In the listing below, the answer starts at the line that has "Al -0.482 -7.352 39.369" and stops after the line that has "Al -5.148 -4.188 16.266"; please repeat that part exactly and nothing more.

- - - - -

Relaxed structures: Fm-3m Al(111) on I41/amd YPO4(110)

13 cells of Al(111) on 3 of YPO4(110), with [13-4] along [1-10]; the film is strained by +2.9% and −4.3% in the plane and +0.9% along its normal. The learned potential PET-MAD placed the film on the substrate, for up to three pairs of terminations. DFT then relaxed up to 6 Å on each side of the interface, with the rest of the substrate held and the rest of the film rigid, and the same atoms of each slab alone.

The interface (Al78O96P24Y24), relaxed in r2SCAN+rVV10:
222
Lattice="-8.2444 5.1166 0 -0.641 -10.2332 0 0 0 46.08" pbc="T T F"
O -1.847 -8.982 6.749
O -1.956 -6.378 6.738
O -4.382 -3.865 6.749
O -4.491 -1.261 6.738
O -6.916 1.251 6.749
O -7.025 3.856 6.738
P -1.908 -7.677 7.542
P -4.442 -2.561 7.542
P -6.977 2.556 7.542
Y -6.034 -5.118 7.745
Y -0.324 -5.118 7.745
Y -2.859 -0.002 7.745
O -3.186 -7.953 8.433
O -0.639 -7.395 8.444
O -5.72 -2.836 8.433
O -3.174 -2.278 8.444
O -8.255 2.28 8.433
O -5.708 2.838 8.444
O -4.422 -5.461 9.261
O -7.645 -4.77 9.256
O -1.935 -4.77 9.256
O -6.956 -0.344 9.261
O -1.246 -0.344 9.261
O -4.47 0.347 9.256
P -3.177 -5.116 10.102
Y -7.298 -2.558 10.072
Y -1.588 -2.558 10.072
P -5.711 0.001 10.102
P -0.001 0.001 10.102
Y -4.122 2.558 10.072
O -2.967 -6.381 10.947
O -5.501 -1.264 10.947
O -8.035 3.852 10.947
O -0.849 -8.969 10.95
O -3.383 -3.853 10.95
O -5.918 1.264 10.95
O -5.816 -6.378 11.668
O -6.244 -3.856 11.668
O -0.534 -3.856 11.668
O -8.351 -1.262 11.668
O -2.641 -1.262 11.668
O -3.069 1.261 11.668
Y -1.908 -7.675 12.524
P -6.03 -5.117 12.524
P -0.321 -5.117 12.524
Y -4.443 -2.558 12.524
P -2.855 0 12.524
Y -6.977 2.558 12.524
O -7.258 -5.481 13.375
O -1.548 -5.481 13.375
O -4.803 -4.753 13.375
O -4.082 -0.364 13.375
O -7.337 0.364 13.375
O -1.628 0.364 13.375
O -3.536 -7.311 14.099
O -8.525 -2.922 14.099
O -2.815 -2.922 14.099
O -6.07 -2.194 14.099
O -0.36 -2.194 14.099
O -5.35 2.194 14.099
Y -3.175 -5.117 14.95
P -7.298 -2.558 14.95
P -1.588 -2.558 14.95
Y -5.71 0 14.95
Y 0 0 14.95
P -4.122 2.558 14.95
O -4.982 -6.413 15.801
O -7.079 -3.82 15.801
O -1.369 -3.82 15.801
O -7.516 -1.297 15.801
O -1.806 -1.297 15.801
O -3.904 1.297 15.801
O -1.69 -8.936 16.525
O -2.127 -6.413 16.525
O -4.224 -3.82 16.525
O -4.661 -1.297 16.525
O -6.759 1.297 16.525
O -7.196 3.82 16.525
P -1.908 -7.675 17.376
Y -6.03 -5.117 17.376
Y -0.321 -5.117 17.376
P -4.443 -2.558 17.376
Y -2.855 0 17.376
P -6.977 2.558 17.376
O -3.136 -8.039 18.227
O -0.681 -7.311 18.227
O -5.67 -2.922 18.227
O -3.215 -2.194 18.227
O -8.205 2.194 18.227
O -5.75 2.922 18.227
O -4.403 -5.481 18.951
O -7.658 -4.753 18.951
O -1.948 -4.753 18.951
O -6.937 -0.364 18.951
O -1.228 -0.364 18.951
O -4.482 0.364 18.951
P -3.175 -5.117 19.802
Y -7.298 -2.558 19.802
Y -1.588 -2.558 19.802
P -5.71 0 19.802
P 0 0 19.802
Y -4.122 2.558 19.802
O -0.861 -8.964 20.645
O -3.394 -3.844 20.639
O -5.491 -1.268 20.643
O -2.949 -6.374 20.659
O -5.934 1.256 20.663
O -8.03 3.85 20.654
O -5.826 -6.395 21.382
O -6.298 -3.866 21.364
O -8.317 -1.255 21.448
O -2.623 -1.253 21.383
O -3.07 1.266 21.393
O -0.538 -3.856 21.46
Y -1.873 -7.672 22.239
P -6.06 -5.124 22.223
Y -4.455 -2.555 22.176
P -2.835 0.007 22.247
P -8.551 -0.003 22.322
Y -6.995 2.545 22.258
O -4.817 -4.718 23.034
O -7.288 -5.514 23.074
O -4.05 -0.378 23.116
O -1.591 0.38 23.08
O -1.536 -5.492 23.17
O -7.332 0.364 23.194
O -3.522 -7.243 23.697
O -2.865 -2.94 23.738
O -6.012 -2.197 23.79
O -5.34 2.074 23.766
O -8.487 -2.953 23.889
O -0.407 -2.178 23.941
P -4.768 -7.596 24.547
Y -3.259 -5.092 24.653
P -7.178 -2.699 24.671
P -1.737 -2.467 24.672
Y -5.619 -0.037 24.74
Y -0.015 -0.006 24.725
O -5.095 -6.3 25.25
O -6.917 -4.034 25.383
O -2.068 -1.15 25.4
O -3.769 1.469 25.494
O -1.639 -3.663 25.648
O -7.295 -1.527 25.673
Al -2.448 -0.872 27.404
Al -3.115 1.817 27.361
Al -6.729 -4.564 27.499
Al -1.928 -3.592 27.594
Al -7.236 -1.826 27.602
Al -1.147 -9.024 27.744
Al -1.651 -6.338 27.747
Al -4.583 -2.781 27.725
Al -4.177 -5.524 27.811
Al -8.083 3.611 27.802
Al -5.059 -0.057 27.892
Al -7.567 0.879 27.858
Al -5.562 2.835 27.9
Al -7.709 -3.494 30.032
Al -3.014 -2.293 30.02
Al -2.084 -7.846 30.068
Al -4.643 -7.052 30.126
Al -2.542 -5.069 30.054
Al -5.148 -4.287 30.082
Al -0.464 -3.125 30.105
Al -5.617 -1.564 30.111
Al -8.202 -0.773 30.084
Al -0.948 -0.363 30.059
Al -3.485 0.443 30.064
Al -6.585 4.02 30.109
Al -6.097 1.213 30.155
Al -0.492 -7.422 32.411
Al -3.078 -6.635 32.411
Al -5.664 -5.848 32.411
Al -8.25 -5.061 32.411
Al -0.978 -4.667 32.411
Al -3.564 -3.88 32.411
Al -6.15 -3.093 32.411
Al -1.465 -1.912 32.411
Al -4.051 -1.125 32.411
Al -6.637 -0.338 32.411
Al -1.951 0.843 32.411
Al -4.537 1.63 32.411
Al -7.123 2.417 32.411
Al -1.03 -8.996 34.729
Al -3.616 -8.209 34.729
Al -1.516 -6.241 34.729
Al -4.102 -5.454 34.729
Al -6.688 -4.667 34.729
Al -2.002 -3.486 34.729
Al -4.588 -2.699 34.729
Al -7.174 -1.912 34.729
Al -2.489 -0.731 34.729
Al -5.075 0.056 34.729
Al -7.661 0.843 34.729
Al -5.561 2.811 34.729
Al -8.147 3.598 34.729
Al -2.054 -7.77 37.037
Al -4.64 -6.982 37.037
Al -2.54 -5.014 37.037
Al -5.126 -4.227 37.037
Al -7.712 -3.44 37.037
Al -0.44 -3.046 37.037
Al -3.026 -2.259 37.037
Al -5.612 -1.472 37.037
Al -8.198 -0.685 37.037
Al -0.927 -0.291 37.037
Al -3.513 0.496 37.037
Al -6.099 1.283 37.037
Al -6.585 4.038 37.037
Al -0.482 -7.352 39.369
Al -3.068 -6.565 39.369
Al -5.654 -5.778 39.369
Al -8.24 -4.991 39.369
Al -0.968 -4.597 39.369
Al -3.554 -3.81 39.369
Al -6.14 -3.023 39.369
Al -1.455 -1.842 39.369
Al -4.041 -1.055 39.369
Al -6.627 -0.268 39.369
Al -1.941 0.913 39.369
Al -4.527 1.7 39.369
Al -7.113 2.487 39.369

The strained slab of Fm-3m Al(111) alone (Al78), relaxed in r2SCAN+rVV10:
78
Lattice="-8.2444 5.1166 0 -0.641 -10.2332 0 0 0 25.6" pbc="T T F"
Al -1.057 -9.04 7.002
Al -3.644 -8.253 7.003
Al -1.543 -6.286 7.002
Al -4.129 -5.498 7.003
Al -6.715 -4.71 7.003
Al -2.03 -3.531 7.002
Al -4.616 -2.743 7.002
Al -7.202 -1.955 7.002
Al -2.516 -0.775 7.002
Al -5.101 0.013 7.002
Al -7.688 0.8 7.002
Al -5.588 2.768 7.003
Al -8.175 3.555 7.002
Al -2.067 -7.825 9.333
Al -4.654 -7.038 9.333
Al -2.554 -5.071 9.334
Al -5.139 -4.283 9.333
Al -7.725 -3.496 9.334
Al -0.454 -3.102 9.333
Al -3.039 -2.315 9.333
Al -5.626 -1.528 9.333
Al -8.212 -0.74 9.333
Al -0.94 -0.347 9.333
Al -3.525 0.44 9.334
Al -6.112 1.227 9.333
Al -6.598 3.983 9.334
Al -0.514 -7.383 11.64
Al -3.1 -6.596 11.64
Al -5.686 -5.809 11.64
Al -8.272 -5.021 11.64
Al -1 -4.628 11.64
Al -3.586 -3.84 11.64
Al -6.172 -3.053 11.64
Al -1.486 -1.873 11.64
Al -4.072 -1.085 11.64
Al -6.658 -0.298 11.64
Al -1.973 0.883 11.64
Al -4.559 1.67 11.64
Al -7.145 2.457 11.64
Al -1.052 -8.957 13.958
Al -3.638 -8.17 13.958
Al -1.538 -6.202 13.958
Al -4.124 -5.415 13.958
Al -6.71 -4.628 13.958
Al -2.024 -3.447 13.958
Al -4.61 -2.66 13.958
Al -7.196 -1.873 13.958
Al -2.51 -0.692 13.958
Al -5.097 0.095 13.958
Al -7.683 0.883 13.958
Al -5.583 2.85 13.958
Al -8.169 3.638 13.958
Al -2.076 -7.73 16.266
Al -4.662 -6.943 16.266
Al -2.562 -4.975 16.266
Al -5.148 -4.188 16.266
Al -7.734 -3.401 16.266
Al -0.462 -3.007 16.266
Al -3.048 -2.22 16.266
Al -5.634 -1.433 16.266
Al -8.22 -0.646 16.266
Al -0.948 -0.252 16.266
Al -3.534 0.535 16.266
Al -6.12 1.322 16.266
Al -6.607 4.077 16.266
Al -0.504 -7.313 18.598
Al -3.09 -6.526 18.598
Al -5.676 -5.738 18.598
Al -8.262 -4.951 18.598
Al -0.99 -4.558 18.598
Al -3.576 -3.77 18.598
Al -6.162 -2.983 18.598
Al -1.476 -1.803 18.598
Al -4.063 -1.016 18.598
Al -6.649 -0.228 18.598
Al -1.963 0.953 18.598
Al -4.549 1.74 18.598
Al -7.135 2.527 18.598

- - - - -

● TASK RESULT:
Al -0.482 -7.352 39.369
Al -3.068 -6.565 39.369
Al -5.654 -5.778 39.369
Al -8.24 -4.991 39.369
Al -0.968 -4.597 39.369
Al -3.554 -3.81 39.369
Al -6.14 -3.023 39.369
Al -1.455 -1.842 39.369
Al -4.041 -1.055 39.369
Al -6.627 -0.268 39.369
Al -1.941 0.913 39.369
Al -4.527 1.7 39.369
Al -7.113 2.487 39.369

The strained slab of Fm-3m Al(111) alone (Al78), relaxed in r2SCAN+rVV10:
78
Lattice="-8.2444 5.1166 0 -0.641 -10.2332 0 0 0 25.6" pbc="T T F"
Al -1.057 -9.04 7.002
Al -3.644 -8.253 7.003
Al -1.543 -6.286 7.002
Al -4.129 -5.498 7.003
Al -6.715 -4.71 7.003
Al -2.03 -3.531 7.002
Al -4.616 -2.743 7.002
Al -7.202 -1.955 7.002
Al -2.516 -0.775 7.002
Al -5.101 0.013 7.002
Al -7.688 0.8 7.002
Al -5.588 2.768 7.003
Al -8.175 3.555 7.002
Al -2.067 -7.825 9.333
Al -4.654 -7.038 9.333
Al -2.554 -5.071 9.334
Al -5.139 -4.283 9.333
Al -7.725 -3.496 9.334
Al -0.454 -3.102 9.333
Al -3.039 -2.315 9.333
Al -5.626 -1.528 9.333
Al -8.212 -0.74 9.333
Al -0.94 -0.347 9.333
Al -3.525 0.44 9.334
Al -6.112 1.227 9.333
Al -6.598 3.983 9.334
Al -0.514 -7.383 11.64
Al -3.1 -6.596 11.64
Al -5.686 -5.809 11.64
Al -8.272 -5.021 11.64
Al -1 -4.628 11.64
Al -3.586 -3.84 11.64
Al -6.172 -3.053 11.64
Al -1.486 -1.873 11.64
Al -4.072 -1.085 11.64
Al -6.658 -0.298 11.64
Al -1.973 0.883 11.64
Al -4.559 1.67 11.64
Al -7.145 2.457 11.64
Al -1.052 -8.957 13.958
Al -3.638 -8.17 13.958
Al -1.538 -6.202 13.958
Al -4.124 -5.415 13.958
Al -6.71 -4.628 13.958
Al -2.024 -3.447 13.958
Al -4.61 -2.66 13.958
Al -7.196 -1.873 13.958
Al -2.51 -0.692 13.958
Al -5.097 0.095 13.958
Al -7.683 0.883 13.958
Al -5.583 2.85 13.958
Al -8.169 3.638 13.958
Al -2.076 -7.73 16.266
Al -4.662 -6.943 16.266
Al -2.562 -4.975 16.266
Al -5.148 -4.188 16.266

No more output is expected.